**Task instructions:** A complete and exact copy of the data below is the task.

**Stored data:**

== Segment start ==

| compound | space group | theory | mean atomic volume [Å3/atom] |
|---|---|---|---|
| ZrTiCSb | P21 | ML-r2SCAN | 16.8 |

== Segment end ==

**Task output:**
| compound | space group | theory | mean atomic volume [Å3/atom] |
|---|---|---|---|
| ZrTiCSb | P21 | ML-r2SCAN | 16.8 |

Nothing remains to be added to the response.